Show each line of the data below that has the string "figure" in it.

■ Dataset records
--- START ---

Within r2SCAN meta-GGA, Sm<sub>4</sub>O<sub>4</sub>Se<sub>3</sub> (Amm2, no. 38) is found to have a n(Sm 5d) per atom summed over filled states of 1.4, a samarium 5d band centre (filled states only, valence band top at zero) of -3.51 eV, a n(O 2p) per atom summed over filled states of 4.9, an oxygen 2p band centre (filled states only, valence band top at zero) of -3.29 eV, a n(Se 4p) per atom summed over filled states of 4.5 and a selenium 4p band centre (filled states only, valence band top at zero) of -2.34 eV.

antimony(III,V) oxide (Pnna, no. 52) was studied in r2SCAN meta-GGA, where its heat of formation equals -1.49 eV per atom. As measured, Sb2O4 (cervantite, Pna21) has a formation enthalpy of -907.5 kJ/mol (298.15 K).

Mg<sub>6</sub>Ir<sub>2</sub>Cu (P-3m1, no. 164) was studied in r2SCAN meta-GGA, where its unscreened plasma energy of the conduction electrons equals 4.77 eV, its minimum unscreened plasma energy over polarizations equals 4.31 eV, its lowest plasmon energy equals 13.88 eV, its −Re(ε)/Im(ε) at a wavelength of 633 nm equals 0.25, its solar-weighted absorptance of an optically thick sample equals 36 % and its fraction of daylight transmitted by a 10-nm-thick film equals 29 %.

Within r2SCAN+rVV10, zirconium trisulphide (Cmcm, no. 63) (remark: elastically unstable) is found to have a ρ of 3.65 g/cm3. Experiment gives ZrS3 (monoclinic, P21/m) a density of 3.66 g/cm³ (298 K).

Within HSE06 hybrid DFT, Ca<sub>2</sub>NiRhO<sub>6</sub> (P2<sub>1</sub>/c, no. 14) is found to have a max. abs. magnetic moment per Ni atom (within atomic spheres) of 1.63 μ_B, a max. abs. magnetic moment per Rh atom (within atomic spheres) of 1.28 μ_B and a max. abs. magnetic moment per O atom (within atomic spheres) of 0.23 μ_B.

Within r2SCAN+U shifted to the HSE06 gap, VP<sub>2</sub>O<sub>6</sub> (C2/c, no. 15) is found to have a refractive index (589 nm, 12° from c) of 1.67, a principal refractive index at 589 nm (29° from a) of 1.70 and a RI at 589 nm (along b) of 1.71.

Ca<sub>2</sub>ErRuO<sub>6</sub> (P2<sub>1</sub>/c, no. 14) was studied in r2SCAN meta-GGA, where its net magnetic moment excluding 4f moments equals 0.00 μB per formula unit.

La<sub>4</sub>Bi<sub>2</sub>PTe (P2/m, no. 10) was studied in r2SCAN+rVV10, where its free-carrier plasma frequency equals 3.00 eV, its root-mean-square Fermi velocity equals 6.15 ×10⁵ m/s, its figure of merit ρ<sub>0λ</sub> equals 33.8 ×10⁻¹⁶ Ω m², its minimum plasma frequency equals 2.90 eV, its maximum plasma frequency equals 3.07 eV and its ρλ product along the best axis equals 32.2 ×10⁻¹⁶ Ω m².

Within r2SCAN meta-GGA, Hf<sub>12</sub>TiAl<sub>3</sub> (P4/mmm, no. 123) is found to have a density of electronic states at ε<sub>F</sub> of 0.94 per eV per atom.

Within r2SCAN meta-GGA, Y4Pt9Al24 (P-1) is found to have a ρλ figure of merit along the worst transport axis of 68.7 ×10⁻¹⁶ Ω m².

Within r2SCAN meta-GGA, FrV2SbO8 (P-3) is found to have a computed VBM–CBM gap of 3.29 eV.

Within r2SCAN+rVV10, Sc<sub>3</sub>Te<sub>2</sub>Se<sub>2</sub> (C2/m, no. 12) is found to have an average volume of scandium atoms by Bader partitioning of 11.4 Å^3, an average volume of tellurium atoms by Bader partitioning of 39.8 Å^3 and an average volume of selenium atoms by Bader partitioning of 32.6 Å^3.

Ge<sub>3</sub>F<sub>8</sub> (P2<sub>1</sub>/c, no. 14) was studied in r2SCAN+rVV10, where its in-plane conduction-band effective mass equals 0.78 m_0, its electron DOS mass m<sub>de</sub> equals 2.3 m_0, its effective density of states at the conduction band edge at 300 K equals 8.7e+19 cm^-3, its spacing of the two lowest CBs equals 0.28 eV, its hole effective mass m<sub>p</sub>* equals 3.1 m_0 and its hole effective mass parallel to the layers equals 2.5 m_0.

Zr3CoGa5 (P-62m) was studied in r2SCAN meta-GGA, where its spectral reflectance R(λ) at 450 nm equals 48 %, its spectral reflectance R(λ) at 550 nm equals 53 %, its spectral reflectance R(λ) at 633 nm equals 57 % and its spectral reflectance R(λ) at 650 nm equals 57 %.

Within r2SCAN+rVV10, AgIn3Sn2Se8 (R3m) is found to have a spectral width of the hyperbolic regime of 0.00 eV and a mean imaginary dielectric constant ε₂ due to interband transitions at wavelengths of 800 to 2500 nm of 3.5.

V4O5(PO4)2 (P1) was studied in r2SCAN+U, where its closest P–O contact distance equals 1.51 Å and its closest V–O contact distance equals 1.63 Å.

--- END ---

■ Written response
La<sub>4</sub>Bi<sub>2</sub>PTe (P2/m, no. 10) was studied in r2SCAN+rVV10, where its free-carrier plasma frequency equals 3.00 eV, its root-mean-square Fermi velocity equals 6.15 ×10⁵ m/s, its figure of merit ρ<sub>0λ</sub> equals 33.8 ×10⁻¹⁶ Ω m², its minimum plasma frequency equals 2.90 eV, its maximum plasma frequency equals 3.07 eV and its ρλ product along the best axis equals 32.2 ×10⁻¹⁶ Ω m².
Within r2SCAN meta-GGA, Y4Pt9Al24 (P-1) is found to have a ρλ figure of merit along the worst transport axis of 68.7 ×10⁻¹⁶ Ω m².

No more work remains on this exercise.